**WHAT TO WORK ON**.
What lines in the records below mention "copper"? List them all.

======== RECORDS FOR THE EXERCISE

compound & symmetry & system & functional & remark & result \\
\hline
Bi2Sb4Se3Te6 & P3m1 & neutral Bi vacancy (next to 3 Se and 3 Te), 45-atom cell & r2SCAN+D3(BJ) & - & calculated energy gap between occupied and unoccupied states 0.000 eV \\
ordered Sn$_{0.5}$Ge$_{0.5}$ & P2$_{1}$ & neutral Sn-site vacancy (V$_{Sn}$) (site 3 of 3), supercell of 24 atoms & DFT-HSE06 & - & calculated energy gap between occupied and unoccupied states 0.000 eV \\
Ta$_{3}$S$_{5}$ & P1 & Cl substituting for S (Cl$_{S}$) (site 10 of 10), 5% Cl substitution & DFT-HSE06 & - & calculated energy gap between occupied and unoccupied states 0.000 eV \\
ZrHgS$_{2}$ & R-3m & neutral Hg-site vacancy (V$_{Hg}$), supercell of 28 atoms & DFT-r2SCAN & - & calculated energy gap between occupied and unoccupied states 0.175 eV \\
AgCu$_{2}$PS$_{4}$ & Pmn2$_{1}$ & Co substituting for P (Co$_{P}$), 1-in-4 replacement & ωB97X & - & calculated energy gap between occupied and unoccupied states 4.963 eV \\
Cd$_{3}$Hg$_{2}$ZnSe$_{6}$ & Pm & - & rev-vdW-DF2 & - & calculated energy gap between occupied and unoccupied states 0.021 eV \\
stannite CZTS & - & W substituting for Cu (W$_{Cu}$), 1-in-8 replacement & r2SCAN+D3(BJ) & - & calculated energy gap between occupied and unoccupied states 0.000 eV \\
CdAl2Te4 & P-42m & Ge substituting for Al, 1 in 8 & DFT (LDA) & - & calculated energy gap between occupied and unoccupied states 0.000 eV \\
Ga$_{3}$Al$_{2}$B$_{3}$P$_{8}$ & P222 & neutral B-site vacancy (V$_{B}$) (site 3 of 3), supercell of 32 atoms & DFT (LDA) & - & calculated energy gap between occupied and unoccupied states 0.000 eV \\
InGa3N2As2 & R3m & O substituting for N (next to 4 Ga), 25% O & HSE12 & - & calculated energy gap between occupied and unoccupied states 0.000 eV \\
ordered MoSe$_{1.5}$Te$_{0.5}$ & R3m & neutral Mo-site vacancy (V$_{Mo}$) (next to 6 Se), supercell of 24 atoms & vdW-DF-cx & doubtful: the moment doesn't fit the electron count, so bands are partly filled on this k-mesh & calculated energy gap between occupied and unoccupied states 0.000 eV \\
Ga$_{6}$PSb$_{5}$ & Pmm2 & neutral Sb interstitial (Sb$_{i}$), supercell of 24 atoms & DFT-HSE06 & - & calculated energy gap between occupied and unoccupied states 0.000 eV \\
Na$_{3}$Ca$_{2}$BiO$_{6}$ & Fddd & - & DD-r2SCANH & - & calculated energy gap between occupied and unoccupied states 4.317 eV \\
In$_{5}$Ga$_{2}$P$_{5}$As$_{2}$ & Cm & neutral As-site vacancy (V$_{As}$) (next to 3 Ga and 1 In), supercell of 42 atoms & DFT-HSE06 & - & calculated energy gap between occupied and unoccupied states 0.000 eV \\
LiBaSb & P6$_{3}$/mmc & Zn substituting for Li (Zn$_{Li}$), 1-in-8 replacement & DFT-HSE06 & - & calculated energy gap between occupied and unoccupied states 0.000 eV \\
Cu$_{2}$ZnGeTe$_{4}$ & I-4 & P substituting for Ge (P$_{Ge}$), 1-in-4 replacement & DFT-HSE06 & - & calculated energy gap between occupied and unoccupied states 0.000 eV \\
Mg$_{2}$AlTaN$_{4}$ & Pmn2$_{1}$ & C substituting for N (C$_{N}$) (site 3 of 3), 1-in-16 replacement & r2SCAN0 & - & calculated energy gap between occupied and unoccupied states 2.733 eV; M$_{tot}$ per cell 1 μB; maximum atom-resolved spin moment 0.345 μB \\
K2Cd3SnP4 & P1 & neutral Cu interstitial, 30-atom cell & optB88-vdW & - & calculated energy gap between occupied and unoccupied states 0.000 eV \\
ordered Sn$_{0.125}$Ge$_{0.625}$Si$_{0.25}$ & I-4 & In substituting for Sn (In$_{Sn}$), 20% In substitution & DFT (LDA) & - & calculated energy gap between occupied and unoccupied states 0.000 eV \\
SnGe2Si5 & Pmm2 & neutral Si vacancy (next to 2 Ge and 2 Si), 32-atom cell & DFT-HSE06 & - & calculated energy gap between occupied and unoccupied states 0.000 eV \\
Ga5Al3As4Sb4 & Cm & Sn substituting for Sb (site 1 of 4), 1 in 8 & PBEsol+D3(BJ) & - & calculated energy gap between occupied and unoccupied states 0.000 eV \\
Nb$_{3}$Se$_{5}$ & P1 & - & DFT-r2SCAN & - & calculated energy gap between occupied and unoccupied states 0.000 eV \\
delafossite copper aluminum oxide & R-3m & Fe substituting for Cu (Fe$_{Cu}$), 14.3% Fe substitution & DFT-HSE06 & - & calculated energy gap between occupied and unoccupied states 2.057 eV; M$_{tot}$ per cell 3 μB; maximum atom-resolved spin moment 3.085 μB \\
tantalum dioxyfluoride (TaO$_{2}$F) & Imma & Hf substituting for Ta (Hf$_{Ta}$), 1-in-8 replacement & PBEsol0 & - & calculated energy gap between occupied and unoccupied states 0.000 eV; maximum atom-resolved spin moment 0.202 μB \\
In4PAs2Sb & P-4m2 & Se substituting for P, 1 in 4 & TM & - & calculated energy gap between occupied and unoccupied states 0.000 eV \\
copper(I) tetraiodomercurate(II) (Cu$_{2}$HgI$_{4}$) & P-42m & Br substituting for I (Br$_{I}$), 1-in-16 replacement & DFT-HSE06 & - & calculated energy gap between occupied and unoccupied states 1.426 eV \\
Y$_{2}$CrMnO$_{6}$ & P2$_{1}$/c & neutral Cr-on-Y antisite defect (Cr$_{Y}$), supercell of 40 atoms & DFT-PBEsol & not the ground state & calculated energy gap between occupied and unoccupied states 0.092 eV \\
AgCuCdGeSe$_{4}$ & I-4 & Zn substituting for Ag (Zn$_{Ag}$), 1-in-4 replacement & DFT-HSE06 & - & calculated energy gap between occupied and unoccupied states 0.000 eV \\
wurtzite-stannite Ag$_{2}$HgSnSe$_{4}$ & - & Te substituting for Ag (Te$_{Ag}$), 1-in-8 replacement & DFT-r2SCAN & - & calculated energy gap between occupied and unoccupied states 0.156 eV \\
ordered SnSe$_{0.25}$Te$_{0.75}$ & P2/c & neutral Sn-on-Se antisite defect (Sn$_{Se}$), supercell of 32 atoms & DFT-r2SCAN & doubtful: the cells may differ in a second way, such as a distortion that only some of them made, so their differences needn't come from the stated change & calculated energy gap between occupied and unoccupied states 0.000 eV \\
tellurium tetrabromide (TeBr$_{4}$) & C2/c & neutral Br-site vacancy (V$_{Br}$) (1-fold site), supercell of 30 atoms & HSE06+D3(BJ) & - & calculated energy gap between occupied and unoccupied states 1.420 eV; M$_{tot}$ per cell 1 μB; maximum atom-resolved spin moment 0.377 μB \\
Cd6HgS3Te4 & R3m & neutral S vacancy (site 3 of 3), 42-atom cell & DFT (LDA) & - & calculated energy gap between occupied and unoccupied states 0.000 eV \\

================

**WORKED SOLUTION**.
delafossite copper aluminum oxide & R-3m & Fe substituting for Cu (Fe$_{Cu}$), 14.3% Fe substitution & DFT-HSE06 & - & calculated energy gap between occupied and unoccupied states 2.057 eV; M$_{tot}$ per cell 3 μB; maximum atom-resolved spin moment 3.085 μB \\
copper(I) tetraiodomercurate(II) (Cu$_{2}$HgI$_{4}$) & P-42m & Br substituting for I (Br$_{I}$), 1-in-16 replacement & DFT-HSE06 & - & calculated energy gap between occupied and unoccupied states 1.426 eV \\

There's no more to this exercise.